### WORK ORDER
Output exactly the line containing "-16.14 | 0, 0.00 | 0, 0.00 |" and each line after it through the last line of the records, and nothing else.

### SUPPLIED INFORMATION
◆ ◆ ◆ ◆ ◆ ◆ ◆

| 1.50 | -0.196 | 0.750 | 0.302 | 0.228 |
| 2.24 | -0.152 | 0.750 | 0.291 | 0.466 |
| 2.97 | -0.075 | 0.750 | 0.272 | 0.865 |
| 3.71 | 0.022 | 0.750 | 0.253 | 1.162 |
| 4.66 | 0.143 | 0.750 | 0.226 | 0.695 |
| 5.62 | 0.211 | 0.750 | 0.193 | 0.142 |
| 6.58 | 0.241 | 0.750 | 0.179 | 0.001 |

Hop 2 takes the ion from the site of atom 1 in cell [−1 0 0] to that of atom 1. At the highest image its neighbours are Na at 2.04, Na at 2.24, Na at 2.25, Na at 2.25, Na at 2.25, O at 2.80 Å.

| Path (Å) | x | y | z | Energy (eV) |
| --- | --- | --- | --- | --- |
| 0.00 | -0.756 | 0.750 | 0.180 | 0.001 |
| 1.07 | -0.665 | 0.750 | 0.177 | 0.313 |
| 2.14 | -0.519 | 0.750 | 0.160 | 1.462 |
| 3.21 | -0.370 | 0.745 | 0.164 | 2.922 |
| 4.27 | -0.217 | 0.744 | 0.179 | 3.708 |
| 5.22 | -0.083 | 0.744 | 0.173 | 3.167 |
| 6.15 | 0.054 | 0.748 | 0.166 | 1.624 |
| 7.07 | 0.167 | 0.750 | 0.174 | 0.467 |
| 8.00 | 0.243 | 0.750 | 0.179 | 0.000 |

Hop 3 takes the ion from the site of atom 1 in cell [0 −1 0] to that of atom 1. At the highest image its neighbours are Na at 2.20, Na at 2.21, Na at 2.21, Na at 2.26, Na at 2.29, Na at 2.56 Å. The tries that converged had saddles at 2.726, 2.727 and 2.727 eV.

| Path (Å) | x | y | z | Energy (eV) |
| --- | --- | --- | --- | --- |
| 0.00 | 0.240 | -0.250 | 0.180 | 0.000 |
| 1.61 | 0.246 | -0.215 | 0.178 | 0.335 |
| 3.23 | 0.237 | -0.009 | 0.167 | 2.007 |
| 4.83 | 0.268 | 0.160 | 0.188 | 2.726 |
| 6.49 | 0.273 | 0.247 | 0.194 | 2.643 |
| 8.14 | 0.270 | 0.332 | 0.189 | 2.721 |
| 9.76 | 0.236 | 0.502 | 0.167 | 2.079 |
| 11.36 | 0.246 | 0.711 | 0.177 | 0.383 |
| 12.96 | 0.240 | 0.750 | 0.180 | 0.000 |

A hop's forward barrier is its saddle less its start, and its backward one the saddle less its end. The last column is the furthest that any other atom ends from where it began, which is large when the hop rearranges its surroundings.

| Hop | Length (Å) | Start (eV) | Saddle (eV) | End (eV) | Forward (eV) | Back (eV) | Steps | Others move (Å) |
| --- | --- | --- | --- | --- | --- | --- | --- | --- |
| 1 | 3.71 | 0.000 | 1.162 | 0.001 | 1.162 | 1.161 | 75 | 0.56 |
| 2 | 5.91 | 0.001 | 3.708 | 0.000 | 3.707 | 3.708 | 64 | 0.53 |
| 3 | 6.33 | 0.000 | 2.726 | 0.000 | 2.726 | 2.726 | 66 | 0.56 |

The energy along 3 hops of an O vacancy in polymorph S1, with a point for each image of the band. The coloured ones are those that first open a way across the crystal.

The ends also give a vacancy's energy on each kind of site. Where the lowest and highest differ, the vacancy can relax in more than one way.

| Atoms | Lowest end (eV) | Highest end (eV) |
| --- | --- | --- |
| 1, 2, 3 and 4 | 0.000 | 0.001 |

An easy hop may only rattle a vacancy between two sites. So the hops and their copies under the symmetry were added in order of their saddles, until they joined a site to its own image in another cell. That saddle, measured from the lowest vacancy, is the barrier to crossing the crystal.

| Crosses | Barrier (eV) | Set by hop |
| --- | --- | --- |
| along [1 0 0] | 1.162 | 1 |
| within the (0 0 1) planes | 2.726 | 3 |

The O sites of polymorph S1 (outlined) and the hops between them whose saddles lie at most 2.73 eV above the lowest vacancy, drawn as straight lines and coloured by that height. They cross the crystal within the (0 0 1) planes. The black outline is the smallest cell (a, b, c = 5.91, 6.33, 16.03 Å; α, β, γ = 90°, 90°, 90°), whose axes needn't be the conventional cell's. Hops that overlap in projection may lie at different depths.

A vacancy's strain and charge reach its images, so the limiting hop was found again in 3×3×1 cells (252 sites, 16.0 Å wide). The largest of the changes in a hop's forward barrier, its backward barrier and its saddle's height above the band's lowest point is taken as the error, or 0.01 eV if it's less.

| Hop | The band's energies in the larger box (eV) | Forward and back there (eV) | In the first box (eV) |
| --- | --- | --- | --- |
| 1 | 0.000, 0.070, 0.302, 0.760, 1.134, 0.826, 0.363, 0.082, -0.001 | 1.134, 1.134 | 1.162, 1.161 |

An O vacancy crosses the crystal along [1 0 0] over 1.16 ± 0.03 eV and within the (0 0 1) planes over 2.73 eV. The error is the change in the limiting hop's own barrier in a larger box,
  though a way in more directions may need an earlier row's hop too, and share its error. It leaves out any change in that hop's height above the lowest vacancy, and the potential's own error. No chain of the hops tried crosses it in the third direction.

With no vacancies put in, no diffusion of O through the framework was resolved in 40 ps at up to 1150 K.

## Diffusion of Na with vacancies

A perfect crystal this small has no vacancies, so 4 of its 180 Na ions were taken out, the first at random and the rest far from it, and the cell was given a charge of -4. That stands for a doped sample whose dopants don't trap the vacancies. Each run had the lattice of the perfect crystal at its temperature, settled for 10 ps and was followed for 120 ps. D is a sixth of the slope of the mean squared displacement, between a tenth and four tenths of the run, with an error from resampling the ions. A hop is a move of over 1.8 Å in 2 ps. A run counts if under a tenth of the other atoms ended over 2 Å from where they began, and either D is over three times its error with ten ions beyond 2 Å, or over twice its error with five beyond 6 Å.

| Time (ps) | 300 K (Å²) | 510 K (Å²) | 720 K (Å²) | 940 K (Å²) | 1150 K (Å²) |
| --- | --- | --- | --- | --- | --- |
| 0.1 | 0.150 | 0.265 | 0.393 | 0.541 | 0.699 |
| 0.2 | 0.197 | 0.370 | 0.599 | 0.909 | 1.285 |
| 0.3 | 0.193 | 0.386 | 0.683 | 1.146 | 1.761 |
| 0.6 | 0.193 | 0.403 | 0.808 | 1.623 | 2.873 |
| 1.1 | 0.209 | 0.472 | 0.999 | 2.307 | 4.489 |
| 2.0 | 0.233 | 0.572 | 1.336 | 3.517 | 7.337 |
| 3.6 | 0.271 | 0.735 | 1.873 | 5.552 | 12.161 |
| 6.6 | 0.330 | 1.030 | 2.856 | 9.126 | 20.842 |
| 12.0 | 0.451 | 1.499 | 4.584 | 15.197 | 35.836 |
| 18.0 | 0.558 | 1.909 | 6.259 | 21.942 | 52.535 |
| 24.0 | 0.629 | 2.321 | 7.876 | 28.487 | 69.178 |
| 30.0 | 0.670 | 2.740 | 9.134 | 35.009 | 85.149 |
| 36.0 | 0.667 | 3.109 | 10.683 | 41.769 | 101.256 |
| 42.0 | 0.689 | 3.309 | 12.060 | 48.576 | 118.235 |
| 48.0 | 0.643 | 3.666 | 13.443 | 55.660 | 135.617 |

The Nernst–Einstein conductivity is σ = n q² D / kT, which takes the ions to move independently. The second conductivity uses the displacement of all the ions together over 5 ps, which includes their correlations but is noisier, and counts hops that are later undone. Where under two ions went beyond 6 Å, the motion may be only local, and both are upper limits.

| T (K) | Hops | Ions beyond 2 Å | Beyond 6 Å | Other atoms moved (%) | D (cm²/s) | Principal values of D (cm²/s) | σ, independent (S/cm) | σ, together (S/cm) |
| --- | --- | --- | --- | --- | --- | --- | --- | --- |
| 300 | 58 | 18 | 0 | 0 | at most 8.67e-8 ± 2.22e-8 | 1.84e-7, 6.87e-8, 7.56e-9 | 1.70e-2 | 1.19e-1 ± 2.92e-2 |
| 510 | 224 | 60 | 9 | 0 | 1.00e-6 ± 1.68e-7 | 2.23e-6, 6.24e-7, 1.49e-7 | 1.13e-1 | 3.57e-1 ± 9.89e-2 |
| 720 | 759 | 129 | 45 | 0 | 4.07e-6 ± 3.55e-7 | 8.08e-6, 2.47e-6, 1.65e-6 | 3.14e-1 | 1.05e0 ± 2.19e-1 |
| 940 | 2604 | 176 | 149 | 0 | 1.86e-5 ± 1.21e-6 | 2.58e-5, 1.64e-5, 1.36e-5 | 1.05e0 | 1.53e0 ± 2.62e-1 |
| 1150 | 5251 | 175 | 166 | 0 | 4.59e-5 ± 2.32e-6 | 5.81e-5, 4.31e-5, 3.65e-5 | 2.01e0 | 2.57e0 ± 3.62e-1 |

The mean squared displacement of Na in polymorph S1 with 2.2% of its sites empty, and its diffusion coefficient against inverse temperature in the runs with a resolved D and an intact framework. Open triangles are upper limits, from runs in which under two ions went 6 Å, and no line is fitted to them.

At 1150 K the slope is 2.755 Å²/ps, so D = 2.755/6 Å²/ps = 4.59 × 10⁻⁵ cm²/s. There n = 176/6513 Å³ = 2.70 × 10²² cm⁻³, q = e and kT = 0.0991 eV. So σ = 2.70 × 10²² × 1.602 × 10⁻¹⁹ × 4.59 × 10⁻⁵ / 0.0991 = 2.01 S/cm.

The positions that Na took in polymorph S1 at 1150 K (small dots), from 40 frames folded into one cell and repeated. Crosses are its sites at rest, and circles the other atoms.

With 4 vacancies on 180 Na sites (2.2%), Na has a D of 4.6 × 10⁻⁵ cm²/s at 1150 K, which by Nernst and Einstein is a conductivity of 2.0 S/cm. The runs don't lie on one Arrhenius line, so no activation energy is given. The number of vacancies was chosen and not calculated. The perfect crystal's D at 1150 K is 5.24 × 10⁻⁵/4.59 × 10⁻⁵ = 114% of that with vacancies at 1150 K. So there much of the motion needs no vacancy put in, and a colder crystal need not follow the same trend.
| 489.7 | A | 89, -25.13 | 0, 0.00 | 0, 0.00 |
| 501.2 | A | 92, -26.23 | 0, 0.01 | 0, 0.00 |
| 506.4 | A | 88, -25.23 | 0, 0.02 | 0, 0.00 |
| 511.2 | A | 88, -25.65 | 0, 0.01 | 0, 0.00 |
| 512.2 | A | 78, -24.02* | 0, 0.00 | 0, 0.02 |
| 513.0 | A | 88, -25.92 | 0, 0.00 | 0, 0.01 |
| 517.1 | A | 92, -26.97 | 0, 0.00 | 0, 0.00 |
| 519.4 | A | 95, -28.33 | 0, 0.00 | 0, 0.00 |
| 521.3 | A | 93, -25.15* | 0, 0.00 | 0, 0.00 |
| 522.2 | A | 96, -28.15* | 0, 0.00 | 0, 0.00 |
| 526.2 | A | 90, -27.66 | 0, 0.01 | 0, 0.00 |
| 526.8 | A | 96, -28.50 | 0, 0.00 | 0, 0.00 |
| 528.1 | A | 90, -27.09 | 0, 0.00 | 0, 0.01 |
| 529.2 | A | 86, -23.68 | 0, 0.01 | 0, 0.00 |
| 539.3 | A | 87, -28.60* | 0, 0.00 | 0, 0.00 |
| 540.6 | A | 86, -24.58* | 0, 0.00 | 0, 0.00 |
| 542.1 | A | 84, -28.17* | 0, 0.00 | 0, 0.01 |
| 544.8 | A | 84, -24.48* | 0, 0.00 | 0, 0.01 |
| 549.7 | A | 89, -25.08* | 0, 0.00 | 0, 0.00 |
| 553.3 | A | 95, -30.76 | 0, 0.00 | 0, 0.00 |
| 556.5 | A | 79, -25.98* | 0, 0.01 | 0, 0.01 |
| 558.8 | A | 84, -26.36 | 0, 0.01 | 0, 0.00 |
| 561.0 | A | 85, -25.90* | 0, 0.00 | 0, 0.00 |
| 572.7 | A | 88, -26.46 | 0, 0.00 | 0, 0.00 |
| 679.4 | A | 87, -33.83 | 0, 0.00 | 1, 0.06 |
| 692.3 | A | 88, -34.55 | 0, 0.00 | 0, 0.03 |
| 729.9 | A | 92, -38.05 | 0, 0.02 | 0, 0.01 |
| 751.2 | A | 89, -37.98 | 0, 0.03 | 0, 0.00 |
| 764.8 | A | 99, -43.30 | 0, 0.00 | 0, 0.00 |
| 772.3 | A | 99, -43.68 | 0, 0.00 | 0, 0.00 |
| 775.6 | A | 96, -42.97 | 0, 0.01 | 0, 0.00 |
| 785.1 | A | 94, -41.78 | 0, 0.04 | 0, 0.00 |
| 793.6 | A | 98, -44.37 | 0, 0.00 | 0, 0.00 |
| 800.3 | A | 97, -44.02 | 0, 0.00 | 0, 0.00 |
| 817.2 | A | 99, -46.34 | 0, 0.00 | 0, 0.00 |

For a small change of mass, or a mode that the element dominates, and unless the mode mixes with a near one of its own symmetry, a shift is close to ω[√(1 − s(1 − m/m′)) − 1], where m and m′ are the two masses and s is the element's share of the kinetic energy. That is exact for a diatomic molecule, and for any mode to first order in the change of mass. For the mode at 817 cm⁻¹ (A) with ¹⁸O that is 817.2 × [√(1 − 0.992 × 0.1111) − 1] = -46.36 cm⁻¹, against -46.34 from the whole matrix. The shifts are harmonic, and leave out the change of volume and the disorder of a mixture of isotopes.

How far each real mode at Γ of ordering F1-79 (P1) moves when all atoms of one element are given another isotope's mass.

## Ordering F1-491 (P1)

It stands for 17% of the polymorph at 300 K. Its modes are its own, so what follows isn't averaged with other orderings.

The modes are from r²SCAN+rVV10 with a Hubbard U of 5.06 eV on V, in our DFT code. The log of the vibrations tells of the spins and the U. The mode at 44.4i cm⁻¹ (A) is imaginary by more than its noise of 4.1 cm⁻¹. The energy falls along an imaginary mode, so by these force constants the relaxed structure is a saddle point and not a minimum. A harmonic calculation doesn't tell how far the atoms would move, or whether thermal or zero-point motion would keep this structure on average. There is no test on a finer k-mesh or at a higher cutoff of the mode at 44.4i cm⁻¹ (A). Such modes are left out below.

Changing an isotope changes the masses and leaves the force constants alone, so the shifts show which atoms each line belongs to. The dynamical matrix was built again from the force constants that were calculated for the vibrations at Γ, with each of the elements below in turn given another mass, and modes were paired by the overlap of their eigenvectors. A star marks a pair whose squared overlap is under 0.7, where the new mass mixes neighbouring modes and the shift means little. The masses are physical constants.

| Element | Usual mass (amu) | Substituted mass (amu) |
| --- | --- | --- |
| O | 15.999 | 17.999 |
| Sr | 87.620 | 85.909 |
| Ba | 137.327 | 133.905 |

| cm⁻¹ | Symmetry | O's share (%), and shift with ¹⁸O (cm⁻¹) | Sr's share (%), and shift with ⁸⁶Sr (cm⁻¹) | Ba's share (%), and shift with ¹³⁴Ba (cm⁻¹) |
| --- | --- | --- | --- | --- |
| 20.2 | A | 8, -0.10 | 2, 0.00 | 3, 0.01 |
| 29.6 | A | 1, -0.02 | 3, 0.01 | 1, 0.00 |
| 33.7 | A | 8, -0.17 | 3, 0.01 | 5, 0.02 |
| 40.7 | A | 8, -0.21 | 2, 0.01 | 7, 0.03 |
| 48.1 | A | 9, -0.29 | 0, 0.00 | 1, 0.01 |
| 48.8 | A | 12, -0.42 | 1, 0.01 | 1, 0.01 |
| 49.4 | A | 7, -0.18 | 2, 0.01 | 1, 0.01 |
| 54.0 | A | 13, -0.45 | 9, 0.05 | 7, 0.05 |
| 62.0 | A | 24, -0.90 | 7, 0.04 | 42, 0.32 |
| 66.6 | A | 22, -0.92 | 7, 0.04 | 44, 0.37 |
| 68.5 | A | 15, -0.78 | 7, 0.05 | 6, 0.05 |
| 69.5 | A | 22, -0.95 | 38, 0.26 | 15, 0.13 |
| 70.2 | A | 6, -0.29 | 7, 0.05 | 1, 0.01 |
| 71.6 | A | 22, -1.06 | 32, 0.22 | 13, 0.11 |
| 75.6 | A | 78, -3.24 | 2, 0.01 | 2, 0.02 |
| 76.8 | A | 71, -2.96 | 3, 0.02 | 6, 0.06 |
| 81.7 | A | 21, -0.98 | 8, 0.06 | 15, 0.15 |
| 84.5 | A | 37, -1.82 | 12, 0.10 | 0, 0.00 |
| 95.8 | A | 73, -4.32 | 10, 0.09 | 8, 0.09 |
| 99.8 | A | 26, -1.86 | 22, 0.21 | 38, 0.47 |
| 103.3 | A | 12, -0.78 | 31, 0.31 | 30, 0.38 |
| 105.8 | A | 86, -5.23 | 7, 0.07 | 1, 0.01 |
| 106.3 | A | 13, -0.85 | 45, 0.45 | 31, 0.40 |
| 109.8 | A | 19, -1.01 | 52, 0.59 | 20, 0.29 |
| 111.8 | A | 12, -0.93 | 69, 0.76 | 12, 0.18 |
| 113.9 | A | 68, -4.43 | 14, 0.15 | 9, 0.13 |
| 123.3 | A | 22, -1.64 | 16, 0.17 | 41, 0.57 |
| 126.1 | A | 22, -2.36 | 13, 0.14 | 57, 0.92 |
| 126.5 | A | 36, -1.45* | 39, 0.43 | 13, 0.18 |
| 127.7 | A | 31, -5.90* | 54, 0.60 | 10, 0.15 |
| 128.5 | A | 5, -0.31 | 47, 0.64 | 41, 0.70 |
| 128.8 | A | 30, -3.09* | 50, 0.70 | 12, 0.20 |
| 130.0 | A | 26, -1.74* | 30, 0.38 | 39, 0.59 |
| 130.9 | A | 18, -0.97 | 23, 0.30 | 53, 0.84 |
| 133.2 | A | 11, -0.37* | 24, 0.29 | 57, 0.95 |
| 134.0 | A | 41, -2.49* | 32, 0.48 | 18, 0.34 |
| 135.2 | A | 10, 0.29* | 83, 1.09 | 4, 0.07 |
| 137.1 | A | 44, -2.58 | 28, 0.40 | 20, 0.38 |
| 137.6 | A | 17, -1.17 | 16, 0.23 | 61, 1.07 |
| 139.2 | A | 76, -6.13* | 6, 0.11 | 16, 0.31 |
| 140.6 | A | 32, -2.27 | 25, 0.35 | 20, 0.41 |
| 145.9 | A | 17, -1.78 | 25, 0.37 | 9, 0.17 |
| 150.9 | A | 44, -4.24 | 8, 0.11 | 18, 0.35 |
| 151.5 | A | 19, -1.19* | 10, 0.15 | 62, 1.17 |
| 152.9 | A | 44, -4.11 | 12, 0.19 | 25, 0.49 |
| 154.0 | A | 17, -0.65 | 68, 1.03 | 9, 0.21 |
| 155.9 | A | 46, -4.05 | 11, 0.17 | 18, 0.36 |
| 158.5 | A | 94, -9.95* | 4, 0.09 | 1, 0.01 |
| 163.8 | A | 31, -3.77 | 11, 0.17 | 12, 0.22 |
| 164.3 | A | 36, -3.73 | 13, 0.22 | 16, 0.36 |
| 167.2 | A | 18, -1.12 | 37, 0.61 | 38, 0.80 |
| 168.3 | A | 37, -3.92* | 7, 0.11 | 9, 0.21 |
| 171.1 | A | 96, -9.97 | 2, 0.04 | 1, 0.04 |
| 171.6 | A | 54, -4.44* | 7, 0.12 | 3, 0.06 |
| 173.2 | A | 35, -4.28* | 3, 0.05 | 24, 0.53 |
| 176.1 | A | 46, -4.08 | 6, 0.11 | 16, 0.37 |
| 178.0 | A | 58, -5.33 | 3, 0.06 | 7, 0.17 |
| 183.6 | A | 10, -1.19 | 9, 0.16 | 7, 0.17 |
| 189.6 | A | 36, -4.18 | 0, 0.01 | 16, 0.39 |
| 197.7 | A | 55, -6.56 | 1, 0.02 | 6, 0.15 |
| 198.1 | A | 18, -2.09 | 15, 0.31 | 3, 0.08 |
| 204.0 | A | 37, -4.69 | 2, 0.04 | 5, 0.12 |
| 204.6 | A | 23, -2.84 | 2, 0.05 | 20, 0.52 |
| 204.9 | A | 49, -5.87 | 2, 0.03 | 2, 0.07 |
| 214.5 | A | 72, -8.41 | 1, 0.02 | 1, 0.02 |
| 220.0 | A | 86, -10.67 | 1, 0.02 | 1, 0.03 |
| 220.1 | A | 26, -3.36 | 1, 0.01 | 0, 0.01 |
| 222.0 | A | 73, -8.97 | 0, 0.00 | 1, 0.03 |
| 236.5 | A | 73, -10.44 | 0, 0.01 | 1, 0.04 |
| 240.2 | A | 70, -9.20 | 1, 0.02 | 1, 0.04 |
| 245.6 | A | 86, -12.01 | 0, 0.01 | 1, 0.04 |
| 247.2 | A | 33, -5.20 | 3, 0.08 | 1, 0.04 |
| 258.0 | A | 74, -11.20 | 0, 0.01 | 1, 0.05 |
| 260.5 | A | 43, -7.15 | 1, 0.03 | 3, 0.10 |
| 263.0 | A | 71, -10.67 | 0, 0.01 | 1, 0.04 |
| 267.5 | A | 53, -8.27 | 1, 0.01 | 1, 0.02 |
| 270.0 | A | 20, -2.37* | 0, 0.00 | 1, 0.03 |
| 272.2 | A | 27, -8.45* | 0, 0.00 | 0, 0.01 |
| 277.0 | A | 43, -4.81* | 0, 0.00 | 0, 0.00 |
| 277.7 | A | 88, -14.28 | 0, 0.00 | 0, 0.01 |
| 280.2 | A | 81, -13.35 | 0, 0.00 | 1, 0.05 |
| 283.4 | A | 73, -12.35 | 0, 0.01 | 0, 0.01 |
| 285.2 | A | 65, -10.61 | 0, 0.00 | 0, 0.00 |
| 290.0 | A | 78, -12.27 | 0, 0.00 | 0, 0.00 |
| 292.7 | A | 87, -14.76* | 0, 0.00 | 0, 0.00 |
| 293.9 | A | 88, -14.30* | 0, 0.00 | 0, 0.01 |
| 296.4 | A | 93, -15.24* | 0, 0.00 | 0, 0.00 |
| 297.7 | A | 97, -16.14 | 0, 0.00 | 0, 0.00 |
| 298.0 | A | 94, -15.61 | 0, 0.00 | 0, 0.01 |
| 301.0 | A | 84, -14.21 | 0, 0.00 | 0, 0.01 |
| 303.7 | A | 97, -16.89 | 0, 0.00 | 0, 0.00 |
| 306.6 | A | 96, -16.66 | 0, 0.00 | 0, 0.01 |
| 307.1 | A | 97, -16.93 | 0, 0.00 | 0, 0.01 |
| 312.3 | A | 94, -16.78 | 0, 0.00 | 0, 0.00 |
| 312.7 | A | 87, -15.79 | 0, 0.01 | 0, 0.01 |
| 312.8 | A | 98, -17.49 | 0, 0.00 | 0, 0.00 |
| 314.7 | A | 97, -17.11 | 0, 0.00 | 0, 0.00 |
| 316.8 | A | 86, -15.97 | 0, 0.01 | 1, 0.02 |
| 317.3 | A | 99, -17.97 | 0, 0.00 | 0, 0.00 |
| 317.6 | A | 67, -11.18 | 0, 0.00 | 0, 0.01 |
| 324.1 | A | 91, -16.87 | 0, 0.00 | 0, 0.02 |
| 329.6 | A | 95, -17.91 | 0, 0.00 | 0, 0.01 |
| 332.7 | A | 99, -18.79 | 0, 0.00 | 0, 0.02 |
| 340.2 | A | 97, -18.97 | 0, 0.00 | 0, 0.01 |
| 349.5 | A | 8, -1.66 | 0, 0.00 | 0, 0.01 |
| 351.4 | A | 73, -16.26 | 0, 0.01 | 1, 0.07 |
| 353.4 | A | 75, -15.89 | 1, 0.02 | 0, 0.02 |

◆ ◆ ◆ ◆ ◆ ◆ ◆

### OUTPUT FOR THIS EXERCISE
| 297.7 | A | 97, -16.14 | 0, 0.00 | 0, 0.00 |
| 298.0 | A | 94, -15.61 | 0, 0.00 | 0, 0.01 |
| 301.0 | A | 84, -14.21 | 0, 0.00 | 0, 0.01 |
| 303.7 | A | 97, -16.89 | 0, 0.00 | 0, 0.00 |
| 306.6 | A | 96, -16.66 | 0, 0.00 | 0, 0.01 |
| 307.1 | A | 97, -16.93 | 0, 0.00 | 0, 0.01 |
| 312.3 | A | 94, -16.78 | 0, 0.00 | 0, 0.00 |
| 312.7 | A | 87, -15.79 | 0, 0.01 | 0, 0.01 |
| 312.8 | A | 98, -17.49 | 0, 0.00 | 0, 0.00 |
| 314.7 | A | 97, -17.11 | 0, 0.00 | 0, 0.00 |
| 316.8 | A | 86, -15.97 | 0, 0.01 | 1, 0.02 |
| 317.3 | A | 99, -17.97 | 0, 0.00 | 0, 0.00 |
| 317.6 | A | 67, -11.18 | 0, 0.00 | 0, 0.01 |
| 324.1 | A | 91, -16.87 | 0, 0.00 | 0, 0.02 |
| 329.6 | A | 95, -17.91 | 0, 0.00 | 0, 0.01 |
| 332.7 | A | 99, -18.79 | 0, 0.00 | 0, 0.02 |
| 340.2 | A | 97, -18.97 | 0, 0.00 | 0, 0.01 |
| 349.5 | A | 8, -1.66 | 0, 0.00 | 0, 0.01 |
| 351.4 | A | 73, -16.26 | 0, 0.01 | 1, 0.07 |
| 353.4 | A | 75, -15.89 | 1, 0.02 | 0, 0.02 |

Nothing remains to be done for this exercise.